EXERCISE GOAL:
Copy each line of the data below with the word "intermetallic".
DATA SUPPLIED section start
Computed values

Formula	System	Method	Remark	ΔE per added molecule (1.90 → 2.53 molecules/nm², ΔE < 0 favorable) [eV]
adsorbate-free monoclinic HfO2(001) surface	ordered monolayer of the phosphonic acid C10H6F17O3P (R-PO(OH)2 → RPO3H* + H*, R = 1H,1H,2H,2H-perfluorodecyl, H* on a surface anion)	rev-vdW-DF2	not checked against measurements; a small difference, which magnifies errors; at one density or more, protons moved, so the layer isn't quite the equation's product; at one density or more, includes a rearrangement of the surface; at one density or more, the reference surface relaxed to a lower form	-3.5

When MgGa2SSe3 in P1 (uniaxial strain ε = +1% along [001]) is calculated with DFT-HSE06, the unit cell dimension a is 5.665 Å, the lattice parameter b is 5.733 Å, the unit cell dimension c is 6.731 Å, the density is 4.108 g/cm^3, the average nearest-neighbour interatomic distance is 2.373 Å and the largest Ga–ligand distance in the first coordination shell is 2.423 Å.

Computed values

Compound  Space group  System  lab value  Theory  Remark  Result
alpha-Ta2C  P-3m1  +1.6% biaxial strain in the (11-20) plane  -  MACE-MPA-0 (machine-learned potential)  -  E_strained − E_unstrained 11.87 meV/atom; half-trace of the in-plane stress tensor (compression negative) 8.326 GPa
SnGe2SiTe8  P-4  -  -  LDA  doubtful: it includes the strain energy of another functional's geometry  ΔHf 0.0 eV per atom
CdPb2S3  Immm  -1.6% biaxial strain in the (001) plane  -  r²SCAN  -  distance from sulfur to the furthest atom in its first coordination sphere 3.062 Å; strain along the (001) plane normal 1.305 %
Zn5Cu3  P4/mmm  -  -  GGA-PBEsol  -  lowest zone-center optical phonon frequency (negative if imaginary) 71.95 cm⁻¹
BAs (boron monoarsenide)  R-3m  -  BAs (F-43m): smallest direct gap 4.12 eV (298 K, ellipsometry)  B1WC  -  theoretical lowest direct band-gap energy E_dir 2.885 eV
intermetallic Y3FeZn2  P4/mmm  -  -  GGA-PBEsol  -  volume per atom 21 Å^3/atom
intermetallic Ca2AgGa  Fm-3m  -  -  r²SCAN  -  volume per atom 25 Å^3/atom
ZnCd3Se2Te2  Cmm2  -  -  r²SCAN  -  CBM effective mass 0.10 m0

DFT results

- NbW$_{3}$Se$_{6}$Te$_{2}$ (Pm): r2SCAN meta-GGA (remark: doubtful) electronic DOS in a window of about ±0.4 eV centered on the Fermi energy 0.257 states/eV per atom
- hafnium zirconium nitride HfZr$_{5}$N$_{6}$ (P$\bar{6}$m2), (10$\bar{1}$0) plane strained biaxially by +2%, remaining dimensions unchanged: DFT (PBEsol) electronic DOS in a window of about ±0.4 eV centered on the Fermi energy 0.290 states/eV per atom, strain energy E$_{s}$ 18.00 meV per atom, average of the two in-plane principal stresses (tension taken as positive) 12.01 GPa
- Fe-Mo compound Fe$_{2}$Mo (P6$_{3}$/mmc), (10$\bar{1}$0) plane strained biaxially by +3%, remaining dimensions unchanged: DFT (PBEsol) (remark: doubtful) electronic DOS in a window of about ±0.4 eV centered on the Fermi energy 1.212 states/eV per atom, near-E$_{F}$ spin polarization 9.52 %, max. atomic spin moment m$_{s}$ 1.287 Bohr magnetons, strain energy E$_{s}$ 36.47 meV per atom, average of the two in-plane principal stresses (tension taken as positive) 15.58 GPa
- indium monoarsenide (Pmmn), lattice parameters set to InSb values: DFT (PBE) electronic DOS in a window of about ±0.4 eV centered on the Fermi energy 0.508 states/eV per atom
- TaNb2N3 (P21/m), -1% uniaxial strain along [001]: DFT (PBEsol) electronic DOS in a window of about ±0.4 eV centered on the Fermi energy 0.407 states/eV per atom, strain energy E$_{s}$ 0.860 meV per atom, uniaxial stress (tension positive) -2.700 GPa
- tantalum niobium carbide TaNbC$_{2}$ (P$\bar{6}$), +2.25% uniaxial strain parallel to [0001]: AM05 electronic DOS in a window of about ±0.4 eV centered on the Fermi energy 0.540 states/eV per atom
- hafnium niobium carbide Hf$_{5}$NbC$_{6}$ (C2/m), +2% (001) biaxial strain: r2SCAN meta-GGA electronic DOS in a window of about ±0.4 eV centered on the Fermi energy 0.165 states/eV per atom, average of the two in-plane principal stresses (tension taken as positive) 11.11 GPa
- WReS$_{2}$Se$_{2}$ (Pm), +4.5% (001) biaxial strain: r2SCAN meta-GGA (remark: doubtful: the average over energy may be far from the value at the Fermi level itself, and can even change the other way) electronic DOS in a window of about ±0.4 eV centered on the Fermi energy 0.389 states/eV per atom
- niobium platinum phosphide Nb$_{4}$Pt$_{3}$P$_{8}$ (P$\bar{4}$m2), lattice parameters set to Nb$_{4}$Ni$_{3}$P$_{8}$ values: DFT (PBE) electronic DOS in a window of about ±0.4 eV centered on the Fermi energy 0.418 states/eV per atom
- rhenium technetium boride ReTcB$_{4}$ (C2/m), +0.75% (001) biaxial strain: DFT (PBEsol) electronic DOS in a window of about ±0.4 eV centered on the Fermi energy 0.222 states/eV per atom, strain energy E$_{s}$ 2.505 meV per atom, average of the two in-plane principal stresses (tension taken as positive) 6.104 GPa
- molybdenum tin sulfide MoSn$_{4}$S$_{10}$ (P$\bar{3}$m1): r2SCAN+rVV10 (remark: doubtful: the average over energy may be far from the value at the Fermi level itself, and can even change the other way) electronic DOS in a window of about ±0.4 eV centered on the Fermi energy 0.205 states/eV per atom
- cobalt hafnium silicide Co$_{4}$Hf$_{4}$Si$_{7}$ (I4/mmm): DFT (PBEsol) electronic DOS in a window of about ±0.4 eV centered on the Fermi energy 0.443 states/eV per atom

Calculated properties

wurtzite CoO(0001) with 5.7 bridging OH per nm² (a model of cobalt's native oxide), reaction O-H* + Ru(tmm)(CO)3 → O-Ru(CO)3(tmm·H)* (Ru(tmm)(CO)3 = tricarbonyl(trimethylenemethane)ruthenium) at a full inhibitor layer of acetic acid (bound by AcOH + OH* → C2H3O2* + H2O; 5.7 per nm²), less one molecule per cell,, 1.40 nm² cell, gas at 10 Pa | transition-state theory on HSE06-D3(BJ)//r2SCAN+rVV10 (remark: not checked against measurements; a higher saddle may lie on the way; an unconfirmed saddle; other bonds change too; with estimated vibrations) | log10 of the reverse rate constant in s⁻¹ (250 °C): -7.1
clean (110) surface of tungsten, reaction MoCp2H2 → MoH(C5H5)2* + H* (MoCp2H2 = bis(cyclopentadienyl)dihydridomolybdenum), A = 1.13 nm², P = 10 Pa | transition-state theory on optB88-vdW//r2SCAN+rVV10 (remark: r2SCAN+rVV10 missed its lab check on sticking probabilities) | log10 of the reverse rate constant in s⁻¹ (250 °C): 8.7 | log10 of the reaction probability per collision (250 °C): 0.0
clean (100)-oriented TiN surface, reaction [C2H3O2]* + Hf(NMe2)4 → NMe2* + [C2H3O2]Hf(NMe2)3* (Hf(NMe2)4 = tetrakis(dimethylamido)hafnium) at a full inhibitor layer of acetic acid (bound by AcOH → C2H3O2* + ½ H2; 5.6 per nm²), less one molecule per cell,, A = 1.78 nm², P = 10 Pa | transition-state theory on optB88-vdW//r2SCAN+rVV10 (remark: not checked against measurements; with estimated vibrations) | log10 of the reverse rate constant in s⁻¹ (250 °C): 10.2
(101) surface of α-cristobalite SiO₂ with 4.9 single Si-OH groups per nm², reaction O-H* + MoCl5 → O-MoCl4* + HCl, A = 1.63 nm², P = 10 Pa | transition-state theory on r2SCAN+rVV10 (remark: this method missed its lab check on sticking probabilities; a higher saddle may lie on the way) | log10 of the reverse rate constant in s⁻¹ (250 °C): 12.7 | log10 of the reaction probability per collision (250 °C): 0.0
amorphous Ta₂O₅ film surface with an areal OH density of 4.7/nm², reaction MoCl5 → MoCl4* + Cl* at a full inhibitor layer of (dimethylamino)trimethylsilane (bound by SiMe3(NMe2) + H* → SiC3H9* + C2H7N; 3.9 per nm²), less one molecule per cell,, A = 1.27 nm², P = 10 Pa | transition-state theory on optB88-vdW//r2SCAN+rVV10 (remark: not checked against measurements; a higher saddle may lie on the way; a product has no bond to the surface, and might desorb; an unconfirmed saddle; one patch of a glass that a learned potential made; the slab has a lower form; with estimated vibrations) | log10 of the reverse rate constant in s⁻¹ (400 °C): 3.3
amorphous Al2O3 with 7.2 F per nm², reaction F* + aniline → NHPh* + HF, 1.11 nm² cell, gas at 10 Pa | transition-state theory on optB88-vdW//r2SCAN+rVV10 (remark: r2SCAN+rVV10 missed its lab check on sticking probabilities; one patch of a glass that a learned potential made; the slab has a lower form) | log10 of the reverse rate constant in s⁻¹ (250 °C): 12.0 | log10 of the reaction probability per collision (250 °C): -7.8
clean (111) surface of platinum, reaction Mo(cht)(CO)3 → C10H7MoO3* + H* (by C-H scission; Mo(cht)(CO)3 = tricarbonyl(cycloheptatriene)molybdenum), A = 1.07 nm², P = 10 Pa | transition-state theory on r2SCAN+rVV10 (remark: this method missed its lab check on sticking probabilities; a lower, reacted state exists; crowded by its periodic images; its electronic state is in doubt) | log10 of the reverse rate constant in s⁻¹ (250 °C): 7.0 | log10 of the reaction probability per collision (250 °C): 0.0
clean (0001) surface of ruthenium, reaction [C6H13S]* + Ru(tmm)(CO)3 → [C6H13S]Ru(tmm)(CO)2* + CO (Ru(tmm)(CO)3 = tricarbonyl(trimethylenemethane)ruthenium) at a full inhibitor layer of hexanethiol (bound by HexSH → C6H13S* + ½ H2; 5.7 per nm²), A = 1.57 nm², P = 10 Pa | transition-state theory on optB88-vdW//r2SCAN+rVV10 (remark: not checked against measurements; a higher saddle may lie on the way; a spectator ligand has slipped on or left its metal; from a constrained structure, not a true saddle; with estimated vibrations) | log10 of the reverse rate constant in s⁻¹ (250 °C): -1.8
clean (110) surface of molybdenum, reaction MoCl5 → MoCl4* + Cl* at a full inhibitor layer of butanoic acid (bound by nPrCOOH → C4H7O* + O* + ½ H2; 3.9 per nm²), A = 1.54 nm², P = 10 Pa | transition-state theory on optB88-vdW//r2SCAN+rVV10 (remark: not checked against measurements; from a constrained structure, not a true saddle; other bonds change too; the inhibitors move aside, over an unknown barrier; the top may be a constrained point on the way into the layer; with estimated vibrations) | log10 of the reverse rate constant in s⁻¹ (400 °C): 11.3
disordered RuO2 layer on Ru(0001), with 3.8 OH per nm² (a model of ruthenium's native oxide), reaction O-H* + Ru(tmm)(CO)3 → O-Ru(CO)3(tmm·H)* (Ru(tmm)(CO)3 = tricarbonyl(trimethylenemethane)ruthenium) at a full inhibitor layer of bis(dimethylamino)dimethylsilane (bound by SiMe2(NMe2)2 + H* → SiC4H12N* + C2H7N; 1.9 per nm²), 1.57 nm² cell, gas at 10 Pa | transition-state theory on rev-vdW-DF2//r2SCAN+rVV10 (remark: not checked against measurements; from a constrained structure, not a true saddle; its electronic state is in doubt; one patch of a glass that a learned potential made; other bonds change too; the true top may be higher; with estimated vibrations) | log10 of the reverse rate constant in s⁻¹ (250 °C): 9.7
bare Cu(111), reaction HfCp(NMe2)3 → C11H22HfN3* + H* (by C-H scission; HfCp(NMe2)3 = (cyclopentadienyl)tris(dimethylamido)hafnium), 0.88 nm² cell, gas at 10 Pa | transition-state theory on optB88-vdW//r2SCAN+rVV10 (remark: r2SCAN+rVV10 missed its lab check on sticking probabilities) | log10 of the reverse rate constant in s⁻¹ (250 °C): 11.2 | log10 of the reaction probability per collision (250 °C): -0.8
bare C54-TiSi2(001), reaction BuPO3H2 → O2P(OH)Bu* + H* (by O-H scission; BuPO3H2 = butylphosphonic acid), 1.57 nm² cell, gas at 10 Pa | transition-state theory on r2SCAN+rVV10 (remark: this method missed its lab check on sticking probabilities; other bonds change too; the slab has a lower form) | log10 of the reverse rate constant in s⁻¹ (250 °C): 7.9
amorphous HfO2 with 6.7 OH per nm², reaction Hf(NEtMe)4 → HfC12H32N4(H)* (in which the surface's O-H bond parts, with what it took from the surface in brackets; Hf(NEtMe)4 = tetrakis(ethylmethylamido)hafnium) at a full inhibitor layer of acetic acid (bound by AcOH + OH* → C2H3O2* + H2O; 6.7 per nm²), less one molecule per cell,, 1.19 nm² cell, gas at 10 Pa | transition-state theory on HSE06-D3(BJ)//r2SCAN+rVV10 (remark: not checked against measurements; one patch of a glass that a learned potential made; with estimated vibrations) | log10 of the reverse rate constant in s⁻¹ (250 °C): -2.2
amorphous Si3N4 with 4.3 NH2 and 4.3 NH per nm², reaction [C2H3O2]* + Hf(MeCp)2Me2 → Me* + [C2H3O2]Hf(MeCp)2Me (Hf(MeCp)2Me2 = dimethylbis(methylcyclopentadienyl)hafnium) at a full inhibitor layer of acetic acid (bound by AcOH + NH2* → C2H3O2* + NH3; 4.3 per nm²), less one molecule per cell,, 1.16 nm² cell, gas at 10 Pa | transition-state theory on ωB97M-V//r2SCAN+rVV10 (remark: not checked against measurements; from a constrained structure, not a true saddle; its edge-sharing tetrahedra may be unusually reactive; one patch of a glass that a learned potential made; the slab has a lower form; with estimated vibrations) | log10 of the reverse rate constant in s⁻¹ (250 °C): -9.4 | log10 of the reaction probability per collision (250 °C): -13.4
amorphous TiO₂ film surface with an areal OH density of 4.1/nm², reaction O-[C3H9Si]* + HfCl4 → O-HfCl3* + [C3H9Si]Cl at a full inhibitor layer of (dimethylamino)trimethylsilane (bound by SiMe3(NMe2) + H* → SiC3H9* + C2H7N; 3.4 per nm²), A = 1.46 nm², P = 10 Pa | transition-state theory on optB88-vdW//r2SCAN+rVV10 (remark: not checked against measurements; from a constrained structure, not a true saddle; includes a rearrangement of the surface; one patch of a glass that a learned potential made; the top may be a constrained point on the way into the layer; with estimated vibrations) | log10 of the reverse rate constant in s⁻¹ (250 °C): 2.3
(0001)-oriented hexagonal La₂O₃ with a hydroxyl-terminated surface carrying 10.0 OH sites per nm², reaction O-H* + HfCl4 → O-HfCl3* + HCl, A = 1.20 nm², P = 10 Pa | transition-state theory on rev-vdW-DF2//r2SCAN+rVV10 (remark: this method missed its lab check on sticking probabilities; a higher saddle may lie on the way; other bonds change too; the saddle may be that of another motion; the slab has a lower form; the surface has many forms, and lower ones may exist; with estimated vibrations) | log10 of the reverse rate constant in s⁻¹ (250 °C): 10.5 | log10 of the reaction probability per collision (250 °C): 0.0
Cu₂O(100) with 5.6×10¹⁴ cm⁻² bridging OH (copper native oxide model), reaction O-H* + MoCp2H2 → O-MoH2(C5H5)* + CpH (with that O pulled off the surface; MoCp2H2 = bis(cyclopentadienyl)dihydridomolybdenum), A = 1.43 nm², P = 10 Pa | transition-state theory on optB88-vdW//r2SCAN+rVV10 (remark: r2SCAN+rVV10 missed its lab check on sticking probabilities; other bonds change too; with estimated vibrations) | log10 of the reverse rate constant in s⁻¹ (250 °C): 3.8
DATA SUPPLIED section end
WORKED SOLUTION:
intermetallic Y3FeZn2  P4/mmm  -  -  GGA-PBEsol  -  volume per atom 21 Å^3/atom
intermetallic Ca2AgGa  Fm-3m  -  -  r²SCAN  -  volume per atom 25 Å^3/atom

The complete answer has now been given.